What you need to do:
Some of the lines below need repeating. Reproduce exactly those between the lines holding "Ga4BAs5, #119, -, PET-OMAD-S" and "[r²SCAN ΔSCF on r²SCAN+rVV10 geometries] SiO2", inclusive.

BEGIN Data for the task

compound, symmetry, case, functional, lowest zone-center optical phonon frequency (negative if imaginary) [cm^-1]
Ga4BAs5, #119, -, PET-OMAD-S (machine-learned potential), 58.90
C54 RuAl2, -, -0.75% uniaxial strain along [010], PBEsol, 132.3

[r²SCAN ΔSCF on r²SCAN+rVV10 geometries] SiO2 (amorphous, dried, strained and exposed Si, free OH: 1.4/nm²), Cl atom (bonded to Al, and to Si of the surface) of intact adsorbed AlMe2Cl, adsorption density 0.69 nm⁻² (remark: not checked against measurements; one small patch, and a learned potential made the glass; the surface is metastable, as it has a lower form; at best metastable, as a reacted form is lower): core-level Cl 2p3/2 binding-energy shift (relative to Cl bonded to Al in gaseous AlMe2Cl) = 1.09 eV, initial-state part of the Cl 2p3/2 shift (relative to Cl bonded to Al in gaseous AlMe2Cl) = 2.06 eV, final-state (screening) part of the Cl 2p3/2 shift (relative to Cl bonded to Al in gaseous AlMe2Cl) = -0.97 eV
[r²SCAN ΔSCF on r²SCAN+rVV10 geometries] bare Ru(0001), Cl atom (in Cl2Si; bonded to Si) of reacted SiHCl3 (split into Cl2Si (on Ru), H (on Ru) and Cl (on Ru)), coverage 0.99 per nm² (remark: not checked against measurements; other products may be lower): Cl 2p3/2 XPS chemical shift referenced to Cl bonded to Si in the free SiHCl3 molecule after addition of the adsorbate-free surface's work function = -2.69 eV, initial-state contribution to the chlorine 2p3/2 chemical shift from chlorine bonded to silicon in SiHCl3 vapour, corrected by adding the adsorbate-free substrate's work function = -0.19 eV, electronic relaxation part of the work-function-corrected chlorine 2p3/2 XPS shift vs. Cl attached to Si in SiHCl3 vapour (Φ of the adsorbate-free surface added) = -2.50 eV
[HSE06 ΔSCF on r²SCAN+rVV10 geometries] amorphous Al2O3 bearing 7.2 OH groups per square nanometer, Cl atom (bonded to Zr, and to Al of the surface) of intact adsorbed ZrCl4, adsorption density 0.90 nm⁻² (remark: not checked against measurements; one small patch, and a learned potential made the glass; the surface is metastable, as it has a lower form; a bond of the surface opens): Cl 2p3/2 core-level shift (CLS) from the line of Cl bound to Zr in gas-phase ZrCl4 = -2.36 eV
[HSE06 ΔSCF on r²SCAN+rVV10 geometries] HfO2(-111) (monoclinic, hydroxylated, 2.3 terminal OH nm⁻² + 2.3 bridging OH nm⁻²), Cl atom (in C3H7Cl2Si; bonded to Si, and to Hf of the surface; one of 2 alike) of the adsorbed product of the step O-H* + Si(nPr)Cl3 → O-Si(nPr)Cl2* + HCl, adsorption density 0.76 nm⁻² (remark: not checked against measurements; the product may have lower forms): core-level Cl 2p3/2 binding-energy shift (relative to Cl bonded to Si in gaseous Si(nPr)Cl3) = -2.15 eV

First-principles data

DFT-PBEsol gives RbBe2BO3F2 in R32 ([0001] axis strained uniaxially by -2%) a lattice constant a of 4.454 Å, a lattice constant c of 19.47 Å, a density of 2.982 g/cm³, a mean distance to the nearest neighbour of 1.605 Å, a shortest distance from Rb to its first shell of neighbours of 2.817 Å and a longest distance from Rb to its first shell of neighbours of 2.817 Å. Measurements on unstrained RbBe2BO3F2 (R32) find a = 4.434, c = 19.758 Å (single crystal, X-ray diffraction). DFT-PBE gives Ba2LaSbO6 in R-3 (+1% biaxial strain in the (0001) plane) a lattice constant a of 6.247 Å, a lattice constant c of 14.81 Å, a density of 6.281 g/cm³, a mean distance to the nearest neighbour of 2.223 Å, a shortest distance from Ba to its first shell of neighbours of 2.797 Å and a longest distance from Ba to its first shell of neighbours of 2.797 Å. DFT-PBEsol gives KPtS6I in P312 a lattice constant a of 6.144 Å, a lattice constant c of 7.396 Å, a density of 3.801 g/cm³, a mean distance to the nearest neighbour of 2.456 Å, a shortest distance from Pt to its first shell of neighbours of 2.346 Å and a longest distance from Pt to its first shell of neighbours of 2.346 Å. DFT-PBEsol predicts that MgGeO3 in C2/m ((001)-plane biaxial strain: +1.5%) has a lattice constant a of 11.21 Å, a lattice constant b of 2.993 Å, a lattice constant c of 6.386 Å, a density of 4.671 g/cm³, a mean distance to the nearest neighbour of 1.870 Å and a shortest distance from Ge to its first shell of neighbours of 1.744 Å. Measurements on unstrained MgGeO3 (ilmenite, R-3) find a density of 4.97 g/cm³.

END Data for the task

Task response:
Ga4BAs5, #119, -, PET-OMAD-S (machine-learned potential), 58.90
C54 RuAl2, -, -0.75% uniaxial strain along [010], PBEsol, 132.3

[r²SCAN ΔSCF on r²SCAN+rVV10 geometries] SiO2 (amorphous, dried, strained and exposed Si, free OH: 1.4/nm²), Cl atom (bonded to Al, and to Si of the surface) of intact adsorbed AlMe2Cl, adsorption density 0.69 nm⁻² (remark: not checked against measurements; one small patch, and a learned potential made the glass; the surface is metastable, as it has a lower form; at best metastable, as a reacted form is lower): core-level Cl 2p3/2 binding-energy shift (relative to Cl bonded to Al in gaseous AlMe2Cl) = 1.09 eV, initial-state part of the Cl 2p3/2 shift (relative to Cl bonded to Al in gaseous AlMe2Cl) = 2.06 eV, final-state (screening) part of the Cl 2p3/2 shift (relative to Cl bonded to Al in gaseous AlMe2Cl) = -0.97 eV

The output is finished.